#### [PROBLEM TO WORK ON]
If a line in the data contains "ordered", copy it out.

※ ※ ※

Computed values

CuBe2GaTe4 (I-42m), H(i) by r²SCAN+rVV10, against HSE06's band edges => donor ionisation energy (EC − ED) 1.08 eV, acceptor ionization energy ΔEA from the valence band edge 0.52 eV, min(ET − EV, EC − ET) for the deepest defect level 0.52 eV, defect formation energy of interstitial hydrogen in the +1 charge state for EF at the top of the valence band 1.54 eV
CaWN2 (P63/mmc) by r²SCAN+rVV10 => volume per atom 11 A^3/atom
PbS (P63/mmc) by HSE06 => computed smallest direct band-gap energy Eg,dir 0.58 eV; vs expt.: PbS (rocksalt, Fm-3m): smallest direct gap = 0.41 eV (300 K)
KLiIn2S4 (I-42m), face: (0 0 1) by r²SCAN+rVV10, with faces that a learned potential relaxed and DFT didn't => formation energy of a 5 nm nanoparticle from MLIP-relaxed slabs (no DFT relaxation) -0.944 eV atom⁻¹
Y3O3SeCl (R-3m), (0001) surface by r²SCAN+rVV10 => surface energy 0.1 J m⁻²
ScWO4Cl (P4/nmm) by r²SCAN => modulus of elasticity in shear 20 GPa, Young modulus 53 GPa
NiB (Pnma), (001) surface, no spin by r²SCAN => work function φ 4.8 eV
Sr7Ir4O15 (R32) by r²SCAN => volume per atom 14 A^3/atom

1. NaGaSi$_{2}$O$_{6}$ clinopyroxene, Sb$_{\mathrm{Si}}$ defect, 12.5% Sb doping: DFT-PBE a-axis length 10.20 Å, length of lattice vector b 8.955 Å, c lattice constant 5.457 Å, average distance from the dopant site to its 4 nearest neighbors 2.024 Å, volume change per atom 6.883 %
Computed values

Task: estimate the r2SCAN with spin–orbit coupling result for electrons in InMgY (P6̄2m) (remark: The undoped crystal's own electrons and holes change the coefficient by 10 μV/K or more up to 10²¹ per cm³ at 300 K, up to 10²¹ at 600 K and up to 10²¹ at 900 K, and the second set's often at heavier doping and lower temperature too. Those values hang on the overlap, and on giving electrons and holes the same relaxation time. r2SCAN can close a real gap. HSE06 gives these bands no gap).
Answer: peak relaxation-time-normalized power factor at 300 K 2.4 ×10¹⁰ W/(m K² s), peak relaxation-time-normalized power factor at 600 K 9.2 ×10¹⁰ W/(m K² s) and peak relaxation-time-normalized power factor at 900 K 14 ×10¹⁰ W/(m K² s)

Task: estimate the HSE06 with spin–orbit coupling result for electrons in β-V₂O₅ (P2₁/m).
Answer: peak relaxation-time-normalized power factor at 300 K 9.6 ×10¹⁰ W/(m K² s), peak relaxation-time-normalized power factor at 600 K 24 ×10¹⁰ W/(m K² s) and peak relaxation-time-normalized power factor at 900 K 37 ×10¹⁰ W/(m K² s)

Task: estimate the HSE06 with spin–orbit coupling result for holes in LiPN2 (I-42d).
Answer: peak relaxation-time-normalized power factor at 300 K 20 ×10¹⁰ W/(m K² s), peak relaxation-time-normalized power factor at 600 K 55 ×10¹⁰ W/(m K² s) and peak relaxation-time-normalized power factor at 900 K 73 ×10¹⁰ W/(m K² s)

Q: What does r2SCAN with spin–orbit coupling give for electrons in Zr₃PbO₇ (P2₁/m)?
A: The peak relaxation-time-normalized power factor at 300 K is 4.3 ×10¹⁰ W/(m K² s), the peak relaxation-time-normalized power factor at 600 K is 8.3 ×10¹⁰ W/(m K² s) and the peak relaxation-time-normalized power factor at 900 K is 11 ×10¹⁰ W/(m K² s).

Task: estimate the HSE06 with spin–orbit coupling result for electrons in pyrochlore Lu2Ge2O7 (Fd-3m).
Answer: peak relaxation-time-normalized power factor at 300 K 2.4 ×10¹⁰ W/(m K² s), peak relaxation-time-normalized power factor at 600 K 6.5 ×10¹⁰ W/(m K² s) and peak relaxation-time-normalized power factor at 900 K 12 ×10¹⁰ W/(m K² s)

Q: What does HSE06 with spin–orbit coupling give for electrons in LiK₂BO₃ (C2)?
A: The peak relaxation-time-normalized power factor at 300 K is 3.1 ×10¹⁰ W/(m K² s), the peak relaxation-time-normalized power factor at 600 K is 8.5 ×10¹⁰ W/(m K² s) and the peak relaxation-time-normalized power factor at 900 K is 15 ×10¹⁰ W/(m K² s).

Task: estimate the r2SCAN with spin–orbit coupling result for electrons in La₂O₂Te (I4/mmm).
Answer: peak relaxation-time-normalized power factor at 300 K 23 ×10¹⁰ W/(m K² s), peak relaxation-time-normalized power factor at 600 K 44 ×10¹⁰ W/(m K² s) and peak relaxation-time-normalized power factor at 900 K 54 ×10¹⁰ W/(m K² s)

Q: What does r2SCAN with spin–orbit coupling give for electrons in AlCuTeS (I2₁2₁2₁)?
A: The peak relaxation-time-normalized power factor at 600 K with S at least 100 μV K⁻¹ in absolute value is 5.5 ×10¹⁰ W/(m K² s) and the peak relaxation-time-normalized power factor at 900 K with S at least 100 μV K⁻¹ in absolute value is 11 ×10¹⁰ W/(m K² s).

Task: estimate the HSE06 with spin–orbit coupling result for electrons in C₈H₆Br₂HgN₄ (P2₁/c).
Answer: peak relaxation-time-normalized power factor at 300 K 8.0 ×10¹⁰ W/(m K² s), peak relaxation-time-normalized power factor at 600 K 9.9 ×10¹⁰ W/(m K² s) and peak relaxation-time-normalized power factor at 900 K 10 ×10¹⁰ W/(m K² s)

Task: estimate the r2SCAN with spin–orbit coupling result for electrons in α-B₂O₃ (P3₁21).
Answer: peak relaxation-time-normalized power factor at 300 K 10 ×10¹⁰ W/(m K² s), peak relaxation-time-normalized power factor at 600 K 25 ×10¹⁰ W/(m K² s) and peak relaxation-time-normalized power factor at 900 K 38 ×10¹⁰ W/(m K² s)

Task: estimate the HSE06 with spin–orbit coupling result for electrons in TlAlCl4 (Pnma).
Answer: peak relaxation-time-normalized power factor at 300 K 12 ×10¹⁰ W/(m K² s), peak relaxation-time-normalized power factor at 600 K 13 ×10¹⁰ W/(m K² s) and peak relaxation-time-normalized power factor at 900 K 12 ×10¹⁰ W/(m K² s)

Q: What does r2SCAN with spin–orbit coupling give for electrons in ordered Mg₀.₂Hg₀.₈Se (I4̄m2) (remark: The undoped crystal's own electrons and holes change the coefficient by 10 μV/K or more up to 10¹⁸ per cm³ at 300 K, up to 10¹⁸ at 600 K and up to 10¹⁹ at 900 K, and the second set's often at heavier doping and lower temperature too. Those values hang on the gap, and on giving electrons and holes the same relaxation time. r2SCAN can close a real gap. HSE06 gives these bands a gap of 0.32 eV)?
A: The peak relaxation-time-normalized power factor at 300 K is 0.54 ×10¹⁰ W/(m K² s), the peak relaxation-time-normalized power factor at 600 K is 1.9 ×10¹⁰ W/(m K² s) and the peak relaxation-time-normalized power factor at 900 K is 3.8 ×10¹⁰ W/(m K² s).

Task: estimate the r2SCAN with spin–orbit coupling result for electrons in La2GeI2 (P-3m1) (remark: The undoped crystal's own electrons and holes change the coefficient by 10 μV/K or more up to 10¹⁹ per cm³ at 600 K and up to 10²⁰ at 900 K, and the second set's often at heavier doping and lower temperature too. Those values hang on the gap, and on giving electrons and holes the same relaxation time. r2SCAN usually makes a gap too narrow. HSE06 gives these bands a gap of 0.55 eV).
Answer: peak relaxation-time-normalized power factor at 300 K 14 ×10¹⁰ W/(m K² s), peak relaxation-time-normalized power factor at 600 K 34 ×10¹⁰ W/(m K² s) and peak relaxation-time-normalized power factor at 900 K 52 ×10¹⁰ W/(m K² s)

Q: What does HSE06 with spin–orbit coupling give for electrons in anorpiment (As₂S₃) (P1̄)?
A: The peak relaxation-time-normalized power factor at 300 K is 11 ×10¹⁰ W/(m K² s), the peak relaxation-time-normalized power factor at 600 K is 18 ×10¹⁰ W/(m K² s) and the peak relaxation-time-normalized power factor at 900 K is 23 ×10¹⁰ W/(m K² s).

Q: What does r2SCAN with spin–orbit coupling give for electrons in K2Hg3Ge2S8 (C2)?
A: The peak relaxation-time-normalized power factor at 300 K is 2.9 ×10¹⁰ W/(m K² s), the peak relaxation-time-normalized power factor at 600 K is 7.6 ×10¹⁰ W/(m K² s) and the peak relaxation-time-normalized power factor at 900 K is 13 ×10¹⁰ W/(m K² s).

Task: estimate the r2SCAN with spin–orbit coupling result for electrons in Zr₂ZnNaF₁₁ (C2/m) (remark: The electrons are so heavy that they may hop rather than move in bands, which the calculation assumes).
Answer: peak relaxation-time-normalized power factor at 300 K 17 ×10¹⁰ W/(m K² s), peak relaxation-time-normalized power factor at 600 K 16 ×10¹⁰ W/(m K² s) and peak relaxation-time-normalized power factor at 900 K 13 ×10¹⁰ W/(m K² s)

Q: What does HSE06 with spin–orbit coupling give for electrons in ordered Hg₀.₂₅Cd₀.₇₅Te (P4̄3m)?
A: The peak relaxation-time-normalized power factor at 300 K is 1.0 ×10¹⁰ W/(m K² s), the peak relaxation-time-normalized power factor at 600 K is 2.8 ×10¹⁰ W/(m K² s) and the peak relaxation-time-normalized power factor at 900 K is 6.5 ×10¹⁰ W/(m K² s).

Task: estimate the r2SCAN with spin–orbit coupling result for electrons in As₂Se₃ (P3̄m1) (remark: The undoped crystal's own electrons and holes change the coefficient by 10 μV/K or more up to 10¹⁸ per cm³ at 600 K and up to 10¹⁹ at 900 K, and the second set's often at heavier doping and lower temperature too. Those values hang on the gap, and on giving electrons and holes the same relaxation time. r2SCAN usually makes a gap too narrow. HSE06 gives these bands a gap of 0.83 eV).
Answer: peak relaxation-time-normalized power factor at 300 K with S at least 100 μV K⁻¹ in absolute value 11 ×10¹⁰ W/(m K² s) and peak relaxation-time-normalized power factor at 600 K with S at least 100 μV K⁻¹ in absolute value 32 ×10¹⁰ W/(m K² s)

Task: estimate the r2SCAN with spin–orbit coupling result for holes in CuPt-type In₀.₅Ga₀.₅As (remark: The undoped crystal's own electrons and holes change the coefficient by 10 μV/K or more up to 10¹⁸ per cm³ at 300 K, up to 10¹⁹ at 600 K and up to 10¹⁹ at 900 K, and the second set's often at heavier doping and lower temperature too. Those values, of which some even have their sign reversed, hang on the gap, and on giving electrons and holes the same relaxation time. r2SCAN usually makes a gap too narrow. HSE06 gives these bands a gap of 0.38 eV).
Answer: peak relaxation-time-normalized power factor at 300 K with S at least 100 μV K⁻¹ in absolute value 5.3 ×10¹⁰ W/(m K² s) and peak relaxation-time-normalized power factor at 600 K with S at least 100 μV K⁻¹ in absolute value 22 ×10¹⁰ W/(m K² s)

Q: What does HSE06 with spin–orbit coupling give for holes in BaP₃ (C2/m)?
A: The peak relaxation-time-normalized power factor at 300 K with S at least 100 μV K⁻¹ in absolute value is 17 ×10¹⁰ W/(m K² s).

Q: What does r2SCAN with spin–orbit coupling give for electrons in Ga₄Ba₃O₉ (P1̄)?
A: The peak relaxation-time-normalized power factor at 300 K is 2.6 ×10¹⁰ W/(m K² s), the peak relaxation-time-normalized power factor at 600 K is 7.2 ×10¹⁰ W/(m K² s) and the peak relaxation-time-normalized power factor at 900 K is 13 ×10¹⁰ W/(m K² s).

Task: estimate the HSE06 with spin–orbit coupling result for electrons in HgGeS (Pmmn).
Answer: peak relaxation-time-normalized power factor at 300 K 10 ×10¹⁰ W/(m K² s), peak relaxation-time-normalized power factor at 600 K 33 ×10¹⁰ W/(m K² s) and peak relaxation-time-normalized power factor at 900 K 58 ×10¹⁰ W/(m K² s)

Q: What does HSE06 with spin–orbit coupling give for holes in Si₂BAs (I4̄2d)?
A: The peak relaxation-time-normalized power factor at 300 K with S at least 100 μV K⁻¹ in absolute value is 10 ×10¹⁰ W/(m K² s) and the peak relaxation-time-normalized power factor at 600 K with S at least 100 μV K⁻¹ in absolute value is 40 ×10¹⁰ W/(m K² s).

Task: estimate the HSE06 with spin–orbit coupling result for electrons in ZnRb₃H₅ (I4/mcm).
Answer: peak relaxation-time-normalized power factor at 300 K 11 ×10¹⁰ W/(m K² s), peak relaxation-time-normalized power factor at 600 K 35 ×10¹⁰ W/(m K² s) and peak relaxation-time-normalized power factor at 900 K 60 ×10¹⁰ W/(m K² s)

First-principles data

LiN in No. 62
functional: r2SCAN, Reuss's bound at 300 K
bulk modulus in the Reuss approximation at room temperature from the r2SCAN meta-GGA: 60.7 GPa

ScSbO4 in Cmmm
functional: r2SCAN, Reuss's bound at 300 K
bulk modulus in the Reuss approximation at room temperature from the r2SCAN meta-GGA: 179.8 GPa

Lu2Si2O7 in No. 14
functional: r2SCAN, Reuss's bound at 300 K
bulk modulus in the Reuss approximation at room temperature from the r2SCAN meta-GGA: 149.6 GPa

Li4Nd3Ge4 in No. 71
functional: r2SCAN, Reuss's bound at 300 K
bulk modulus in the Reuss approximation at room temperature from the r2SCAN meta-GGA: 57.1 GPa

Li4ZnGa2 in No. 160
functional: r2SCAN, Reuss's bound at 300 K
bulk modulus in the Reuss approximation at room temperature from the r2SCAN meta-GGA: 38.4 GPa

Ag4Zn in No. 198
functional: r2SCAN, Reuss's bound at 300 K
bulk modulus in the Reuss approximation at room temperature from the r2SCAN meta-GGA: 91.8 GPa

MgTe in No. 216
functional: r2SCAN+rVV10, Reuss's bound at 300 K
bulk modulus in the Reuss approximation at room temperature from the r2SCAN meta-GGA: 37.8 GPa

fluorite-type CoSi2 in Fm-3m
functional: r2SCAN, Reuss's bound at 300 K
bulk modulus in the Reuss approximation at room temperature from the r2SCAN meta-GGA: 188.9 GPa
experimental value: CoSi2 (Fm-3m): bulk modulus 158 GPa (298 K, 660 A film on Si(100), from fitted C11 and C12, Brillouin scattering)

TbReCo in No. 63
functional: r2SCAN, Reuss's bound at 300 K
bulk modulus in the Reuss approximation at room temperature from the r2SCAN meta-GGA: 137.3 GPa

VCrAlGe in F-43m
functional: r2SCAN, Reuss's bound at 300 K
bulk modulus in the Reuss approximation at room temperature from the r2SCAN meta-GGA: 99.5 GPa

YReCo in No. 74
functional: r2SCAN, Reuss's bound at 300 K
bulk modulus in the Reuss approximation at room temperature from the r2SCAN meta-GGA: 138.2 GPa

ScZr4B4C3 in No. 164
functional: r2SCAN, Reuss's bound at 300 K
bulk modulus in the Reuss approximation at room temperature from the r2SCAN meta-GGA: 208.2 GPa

※ ※ ※

#### [REPLY TO THE EXERCISE]
Q: What does r2SCAN with spin–orbit coupling give for electrons in ordered Mg₀.₂Hg₀.₈Se (I4̄m2) (remark: The undoped crystal's own electrons and holes change the coefficient by 10 μV/K or more up to 10¹⁸ per cm³ at 300 K, up to 10¹⁸ at 600 K and up to 10¹⁹ at 900 K, and the second set's often at heavier doping and lower temperature too. Those values hang on the gap, and on giving electrons and holes the same relaxation time. r2SCAN can close a real gap. HSE06 gives these bands a gap of 0.32 eV)?
Q: What does HSE06 with spin–orbit coupling give for electrons in ordered Hg₀.₂₅Cd₀.₇₅Te (P4̄3m)?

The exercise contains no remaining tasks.